#### [TO DO]
Every line below from the one containing "0.2619 ×10¹⁵ S/m² |" through the one containing "K 8.04 eV |" must be transcribed exactly. Omit all lines outside that stretch.

#### [PROVIDED RECORDS]

Computed values

| Compound | Space group | System | Functional | Remark | Result |
|---|---|---|---|---|---|
| gas-phase reaction Al(CH2SiMe3)Cl2 → AlCl2 + CH2SiMe3 | - | - | r2SCAN-D4//PBE0-D3(BJ) | not checked against measurements | bond dissociation enthalpy at 298 K 332.0 kJ/mol |
| amorphous InGaZnO4 cooled from the melt at 270 K/ps | - | Zn atom (bonded to 4 O; 3.71 Å from the defect) at an O vacancy (charge 0; the missing O was bonded to 1 In and 2 Ga; nearest metals Ga at 1.7 Å, In at 2.0 Å, Ga at 2.1 Å, Ga at 3.0 Å and Zn at 3.3 Å) | r2SCAN | such values missed their lab check; a learned potential made the glass | quadrupole coupling C_Q of ⁶⁷Zn -17.9 MHz; field-gradient asymmetry η 0.53 |
| bare Ru(0001) slab | - | reaction C2H5S* → C2H5* + S* at a full inhibitor layer of ethanethiol (bound by EtSH → C2H5S* + ½ H2; 6.3 per nm²), 1.57 nm² supercell | optB88-vdW//r2SCAN+rVV10 | r2SCAN+rVV10 missed its lab check on layers' densities and losses; its electronic state is in doubt | activation barrier 0.84 eV |
| wz-AlN:Ca,Ti with 16.7% Ca and 16.7% Ti as percentages of all cation sites | - | (0001) film, ε_xx = ε_yy = +2%, single SQS cell (Al32Ca8Ti8N48) | r2SCAN | the same calculation in r2SCAN+rVV10 missed its lab check | electromechanical coupling kt² 12.2 % |
| 2×1-reconstructed Si0.5Ge0.5(100) surface, one H per dimer atom | - | etch step (*Si)2(*SiH)GeH + Cl2(g) → (*Si)(*SiH)GeHCl + *SiCl (Cl2 breaking the Ge-Si back bond), initial Ge site coordination: 1 H at 1.54 Å + 3 Si at 2.40/2.41/2.44 Å, A_cell = 1.22 nm² | RPBE//r2SCAN+rVV10 | not checked against measurements; one random arrangement of the alloy | adsorption energy before reaction (negative if bound) 0.07 eV; reaction energy (from the separated reactants to the product, at the best site found) -1.11 eV |
| surface reaction RhCl(CO)2(ads) + H(ads) → Rh(CO)2(ads) + HCl(ads) on Rh(211) | - | - | r2SCAN+rVV10//rev-vdW-DF2 | the same calculation in rev-vdW-DF2 missed its lab check; probably too high; no saddle, and the path may rise further; the slab's lower magnetic state isn't used; a reactant or product has no intact minimum | energy of the proposed path's top above the separately adsorbed reactants 2.14 eV |
| Al5W | #182 | substitutional Al on the W sublattice paired with a single W vacancy | PBEsol | the same calculation in r2SCAN missed its lab check on diffusion in compounds; its lowest form is Al vacancy plus 2 × Al on W's site | effective formation energy (stoichiometric crystal at 300 °C) 3.28 eV |
| gas-phase ligand exchange Ti(N(CH3)2)4 + Al(CH3)3 → Ti(N(CH3)2)3(CH3) + Al(N(CH3)2)(CH3)2 | - | - | ωB97M-V//ωB97X-D3(BJ) | not checked against measurements | reaction enthalpy at 298 K 2.3 kJ/mol; Gibbs energy of reaction at 100 °C and 1 bar 3.6 kJ/mol; Gibbs energy of reaction at 200 °C and 1 bar 2.7 kJ/mol; Gibbs energy of reaction at 300 °C and 1 bar 1.7 kJ/mol; Gibbs energy of reaction at 400 °C and 1 bar 0.5 kJ/mol |
| shorted metal-ferroelectric-metal structure of Pca2_1 Hf0.5Zr0.5O2(001) with Ti-terminated TiN(111) as top and bottom electrodes | - | 8 cation planes thick, ordered alloy, rock-salt TiN strained to fit the film, abrupt single-domain model, polarization counted from cubic fluorite, with 1/2 F added for each outermost cation at its top interface, polarized toward the top interface, planes counted from the interface that the polarization points away from | r2SCAN+rVV10 | not checked against measurements | mean cation Bader charge in cation plane 7 2.62 e; mean cation Bader charge in cation plane 8 2.06 e |
| the bcc Mo(110) / Pd3Si-terminated Fe2P-type Pd2Si(0001) junction | - | listed from the bottom up, matched at 21:4 surface cells, strained by up to 1.6%, each crystal's close-packed rows turned from the last one's by 14° | LAK + Landauer transport | the same calculation in r2SCAN missed its lab check on sharp joins of pure metals; an idealized interface; may not be converged | specific resistance 2.37 fΩ m²; mean electron reflection probability (incident from the lower Mo) 76.7 %; mean electron reflection probability (incident from the upper Pd2Si) 47.2 %; Landauer conductance per area 0.2619 ×10¹⁵ S/m² |
| gas-phase dissociative ionization e⁻ + RhCp(CO)(NCMe) → RhCp(NCMe)⁺ + CO + 2 e⁻ | - | NCMe: acetonitrile | B2GP-PLYP-D3(BJ)//ωB97X-D3(BJ) | not checked against measurements | thermochemical threshold energy at 0 K 8.04 eV |
| Y2Ni3Si5 | Ibam | r2SCAN structure, axes c < a < b | LAK + Boltzmann transport with a constant mean free path | the same calculation in r2SCAN missed its lab check | ordinary weak-field Hall coefficient at 295 K (negative if electron-like) (field along a) 5.75 ×10⁻¹⁰ m³/C; ordinary weak-field Hall coefficient at 295 K (negative if electron-like) (field along b) 9.52 ×10⁻¹⁰ m³/C; ordinary weak-field Hall coefficient at 295 K (negative if electron-like) (field along c) 11.5 ×10⁻¹⁰ m³/C; ordinary weak-field Hall coefficient at 295 K (negative if electron-like) (averaged over directions) 8.92 ×10⁻¹⁰ m³/C |
| isolated neutral Be–Pb atom pair | - | putative electronic ground state | scalar-relativistic r2SCAN | - | highest occupied orbital energy (0.45 Å apart) -6.50 eV; highest occupied orbital energy (0.5 Å apart) -6.53 eV; highest occupied orbital energy (0.6 Å apart) -5.63 eV; highest occupied orbital energy (0.7 Å apart) -5.48 eV; highest occupied orbital energy (0.8 Å apart) -5.50 eV; highest occupied orbital energy (0.9 Å apart) -5.31 eV |
| the gas-phase dissociative ionization e⁻ + InCl3(NCMe) → InCl2(NCMe)⁺ + Cl + 2 e⁻ | - | NCMe: acetonitrile | B2GP-PLYP-D3(BJ)//ωB97X-D3(BJ) | not checked against measurements | thermochemical threshold energy at 0 K 10.60 eV |
| reaction CH3C(O)OOH + Ge(SiH3)3(SiH2OH) → CH3COOH + Ge(SiH3)3(OSiH2OH) in aqueous solution | - | un-ionized molecules at 1 M in pure water, without explicit solvation | r2SCAN-D4/SMD//B3LYP-D4 | checked against only a few measurements | Gibbs energy of reaction at 25 °C -416.7 kJ/mol |
| gas-phase dissociative electron attachment e⁻ + AlH2(NHMe) → AlH(NHMe)⁻ + H | - | - | PBE0-D3(BJ)//ωB97X-D3(BJ) | not checked against measurements | thermochemical threshold energy at 0 K 2.50 eV |
| bare TiN(100) surface | - | reaction [CHO2]* + Ru(tmm)(CO)3 → [CHO2]Ru(tmm)(CO)2* + CO (Ru(tmm)(CO)3 = tricarbonyl(trimethylenemethane)ruthenium) at a full inhibitor layer of HCOOH (bound by HCOOH → CHO2* + ½ H2; 5.6 per nm²), 1.78 nm² supercell | r2SCAN+rVV10 | not checked against measurements | reaction energy (from the separated reactants to the adsorbed products) 1.40 eV; reaction energy (from the separated reactants to the separated products) 1.41 eV |
| layered hexagonal (held flat) GaN with La on 16.7% of the cation sites | - | clamped to the wurtzite phase's (0001) plane at +1% biaxial strain, one quasi-random Ga40La8N48 cell | r2SCAN+rVV10 | - | effective coordination number of Ga 3.3; mean bond length of Ga 1.907 Å; effective coordination number of La 4.1; mean bond length of La 2.354 Å; effective coordination number of N 2.9; mean bond length of N 1.910 Å |
| gas-phase dissociation RhCp(CO)(PH3) → RhCp(PH3) + CO | - | - | PBE0-D3(BJ)//ωB97X-D3(BJ) | not checked against measurements; a ground state's spin is unsure | bond dissociation energy at 0 K 2.49 eV |
| gaseous C2F5I⁻ | - | doublet, anion of: pentafluoroiodoethane | ωB97X-D3(BJ) | - | highest Hirshfeld spin population on one F atom 0.05; lowest Hirshfeld spin population on one C atom 0.04; highest Hirshfeld spin population on one C atom 0.47; Hirshfeld spin population on the I atom 0.36 |
| amorphous SiO2 with 4.1 OH per nm² | - | Si atom (in C4H10O2Si; bonded to 2 O, and to 2 O of the surface) of the adsorbed product of the step O-H* + O-Si(OEt)3* → (O)2Si(OEt)2* + EtOH (earlier: Si(OEt)4 binds at O-H and loses OEt as EtOH), coverage 0.69 per nm² | HSE06 ΔSCF on r2SCAN+rVV10 geometries | its lab check passed, but had no case like this; one small patch, and a learned potential made the glass; the surface is metastable, as it has a lower form; the product may have lower forms | core-level Si 2p3/2 binding energy (from the vacuum level of the adsorbate-free surface, calibrated to one measured line) 108.65 eV; core-level Si 2p3/2 binding-energy shift (relative to the substrate's own line) -0.26 eV |
| isolated GaN(0001) slab of 6 cation planes built from the P6_3mc wurtzite phase | - | (2×2) cell, F⁻(ads) on the + face, H⁺(ads) on the − face, 3 of each per 35 Å² | LDA on r2SCAN+rVV10 geometries | not checked against measurements | surface energy (mean of both faces, relative to the crystal and free HF at 0 K) 0.13 J/m²; energy relative to the bulk wurtzite (P63mc) phase and free HF at 0 K 23.0 meV per cation; energy change from the bare film (per pair of charges put on the faces, taking up HF, negative if favorable) -4.527 eV |
| 2×1-reconstructed (100) face of germanium with one hydrogen atom chemisorbed on every dimer atom | - | band of the skeletal bend at N bonded to two C and Hf (mixed with the torsion of CH3 bonded to C; skeletal bend at Hf bonded to Ge and three N; the 3rd highest in wavenumber of 3 such; one mode per cell) at the reacting site after the step Ge-H* + Hf(NEtMe)4 → Ge-Hf(NEtMe)3* + HNEtMe, cell area 1.3 nm² | PBEsol | the product may have lower forms | harmonic wavenumber 298 cm-1 |
| porous low-k organosilicate glass (SiCOH) with two methyl groups per three Si atoms (simulated as Si27C18O45H54) | - | one Ar atom | transition-state theory on r2SCAN+rVV10 | not checked against measurements; the glass is a bond-switching model; may be far too high, as there is hardly a barrier; uncertain by an order of magnitude or more; a real film may be far more permeable; in some cells the top is approximate, as no saddle converged | log10 of the permeability in mol/(m s Pa) (dilute gas, 25 °C, median over 5 cells) -11.3; log10 of the permeability in mol/(m s Pa) (dilute gas, 200 °C, median over 5 cells) -11.7; log10 of the permeability in mol/(m s Pa) (dilute gas, 400 °C, median over 5 cells) -12.0 |
| diamond cubic Si | - | O-Zn pair (O_i–Zn_Si), lowest formation energy configuration for each q | DD-r2SCAN | the pair may not be bound | transition level above valence band (-1/-2) 0.94 eV; pressure coefficient of the transition level's height above the valence band (-1/-2) -3 meV/GPa; pressure coefficient of the transition level's depth below the conduction band (-1/-2) -14 meV/GPa |
| decomposition of surface-bound CH3CH2I to surface-bound CH2CH2I and hydrogen adatom on W(110) | - | - | harmonic transition-state theory on rev-vdW-DF2 | this method missed its lab check on barriers; further bonds break past the saddle | log10 of the forward rate constant in s⁻¹ (200 °C) 12.1; log10 of the forward rate constant in s⁻¹ (300 °C) 12.1; log10 of the forward rate constant in s⁻¹ (400 °C) 12.1; log10 of the backward rate constant in s⁻¹ (300 °C, per site at unit coverages) 7.1; log10 of the reaction probability per collision from the gas (300 °C) 0.0 |
| (110)-twinned MnP-type NiSi with Si replaced by S at the twin boundary | - | with 1.47 solute atoms per square nanometre | RPBE | not checked against measurements | segregation energy from the same sort of site in bulk NiSi (negative if bound) (most stable site) -0.25 eV |
| NiAl | #221 | vacancy on the Al sublattice (VAl) | r2SCAN + dilute-defect thermodynamics | not checked against measurements | effective formation energy at low temperature (stoichiometric crystal) 1.81 eV |
| HfAl2O5 with an amorphous structure | - | reaction Al-O + H2O → Al-OH + H-O of one molecule with one Al-O bond, attack at Al with 4 O nearest neighbors, breaking a typical 1.77 Å bond to O, which has 2 Al and 1 Hf neighbors and bond angles of 113° and 142° with that bond | transition-state theory on r2SCAN+rVV10 | not checked against measurements; a learned potential made the glass; other bonds change too; includes the molecule's move from another atom, where it may react more easily; rough, as the saddle's unstable mode wasn't resolved; the attacked bond doesn't fully break; a higher saddle may lie on the way; no tunnelling or back reaction | log10 of the prefactor in s⁻¹ (including the zero-point term, 25 °C) 14.3; log10 of the prefactor in s⁻¹ (including the zero-point term, 400 °C) 13.4; log10 of the prefactor in s⁻¹ (including the zero-point term, 900 °C) 13.2 |
| H2PO4⁻ binding to [Co(H2O)6]³⁺ in water (giving [Co(H2PO4)(H2O)5]²⁺ + H2O) | - | ligand, in any protonation state: phosphate | DLPNO-CCSD(T)/CBS//B3LYP-D4 plus ωB97M-V/SMD solvation with no outer waters | the same calculation in ωB97M-V/SMD missed its lab check; the method's mean absolute error on like measurements is 9.5 log units | log10 of the binding constant at 25 °C 12.8 |
| reaction Ru(CH3C(O)CC(CH3)O)(acac)* → Ru(acac)* + CH3C(O)CC(CH3)O* on Al-terminated RuAl(100) | - | acac: acetylacetonate | optB88-vdW//rev-vdW-DF2 | this method puts whole depositions too far uphill | reaction energy (each species adsorbed separately) 0.43 eV |
| hydrolytic Si–N bond scission by H3O⁺ in aqueous acid for silicon oxynitride modeled as the Si(NHSiH3)(OSiH3)(OH)-NHSiH3 cluster | - | +3 explicit H2O, 1 M etchant, associative route, 2nd alternative to the lowest route found | ωB97M-V/C-PCM//B3LYP-D4 | this method missed its lab check; ωB97M-V's Si-N barriers are far below those from measured etch rates | Gibbs energy barrier at 25 °C (largest rise from the reactants or any minimum reached first) 53.6 kJ/mol |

#### [RESULT OF THE TASK]
| the bcc Mo(110) / Pd3Si-terminated Fe2P-type Pd2Si(0001) junction | - | listed from the bottom up, matched at 21:4 surface cells, strained by up to 1.6%, each crystal's close-packed rows turned from the last one's by 14° | LAK + Landauer transport | the same calculation in r2SCAN missed its lab check on sharp joins of pure metals; an idealized interface; may not be converged | specific resistance 2.37 fΩ m²; mean electron reflection probability (incident from the lower Mo) 76.7 %; mean electron reflection probability (incident from the upper Pd2Si) 47.2 %; Landauer conductance per area 0.2619 ×10¹⁵ S/m² |
| gas-phase dissociative ionization e⁻ + RhCp(CO)(NCMe) → RhCp(NCMe)⁺ + CO + 2 e⁻ | - | NCMe: acetonitrile | B2GP-PLYP-D3(BJ)//ωB97X-D3(BJ) | not checked against measurements | thermochemical threshold energy at 0 K 8.04 eV |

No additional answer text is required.